Produce an exact transcript of all the records.

----- SUPPLIED DATA -----

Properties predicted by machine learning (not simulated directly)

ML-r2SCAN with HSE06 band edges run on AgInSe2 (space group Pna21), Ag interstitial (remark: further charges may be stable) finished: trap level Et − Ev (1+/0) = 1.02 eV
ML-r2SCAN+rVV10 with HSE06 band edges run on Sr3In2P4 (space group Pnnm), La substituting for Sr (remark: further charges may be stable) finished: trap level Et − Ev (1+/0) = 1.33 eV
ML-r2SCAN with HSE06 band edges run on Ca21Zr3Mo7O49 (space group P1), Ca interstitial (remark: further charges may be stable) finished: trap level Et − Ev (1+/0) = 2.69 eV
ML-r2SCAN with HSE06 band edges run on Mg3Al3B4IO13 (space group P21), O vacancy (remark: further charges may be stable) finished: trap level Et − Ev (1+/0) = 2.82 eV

-----

**TASK ANSWER**:
Properties predicted by machine learning (not simulated directly)

ML-r2SCAN with HSE06 band edges run on AgInSe2 (space group Pna21), Ag interstitial (remark: further charges may be stable) finished: trap level Et − Ev (1+/0) = 1.02 eV
ML-r2SCAN+rVV10 with HSE06 band edges run on Sr3In2P4 (space group Pnnm), La substituting for Sr (remark: further charges may be stable) finished: trap level Et − Ev (1+/0) = 1.33 eV
ML-r2SCAN with HSE06 band edges run on Ca21Zr3Mo7O49 (space group P1), Ca interstitial (remark: further charges may be stable) finished: trap level Et − Ev (1+/0) = 2.69 eV
ML-r2SCAN with HSE06 band edges run on Mg3Al3B4IO13 (space group P21), O vacancy (remark: further charges may be stable) finished: trap level Et − Ev (1+/0) = 2.82 eV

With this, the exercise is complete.